◆ ABOUT THIS TASK:
Could you reproduce the lines below from the one with "surface energy σ: 0.23 J m⁻²" through the one with "surface energy γ"? Keep both ends and add nothing.

◆ SUPPLIED MATERIAL:
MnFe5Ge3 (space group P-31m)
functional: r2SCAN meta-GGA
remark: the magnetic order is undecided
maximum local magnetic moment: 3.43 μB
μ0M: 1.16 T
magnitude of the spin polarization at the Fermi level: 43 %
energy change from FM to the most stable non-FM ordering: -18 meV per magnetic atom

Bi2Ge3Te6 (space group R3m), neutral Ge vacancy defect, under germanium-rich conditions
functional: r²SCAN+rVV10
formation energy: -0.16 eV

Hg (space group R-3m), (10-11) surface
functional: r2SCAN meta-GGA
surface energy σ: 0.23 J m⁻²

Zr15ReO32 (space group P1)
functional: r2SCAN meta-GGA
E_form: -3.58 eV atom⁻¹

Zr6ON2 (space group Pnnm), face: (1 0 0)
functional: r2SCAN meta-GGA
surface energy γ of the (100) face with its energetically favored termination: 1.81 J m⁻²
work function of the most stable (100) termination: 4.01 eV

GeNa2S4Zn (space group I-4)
---
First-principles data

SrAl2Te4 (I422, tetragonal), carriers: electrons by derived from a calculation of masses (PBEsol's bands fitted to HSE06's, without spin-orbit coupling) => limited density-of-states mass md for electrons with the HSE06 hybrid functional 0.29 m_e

◆ RESPONSE TO THE EXERCISE:
surface energy σ: 0.23 J m⁻²

Zr15ReO32 (space group P1)
functional: r2SCAN meta-GGA
E_form: -3.58 eV atom⁻¹

Zr6ON2 (space group Pnnm), face: (1 0 0)
functional: r2SCAN meta-GGA
surface energy γ of the (100) face with its energetically favored termination: 1.81 J m⁻²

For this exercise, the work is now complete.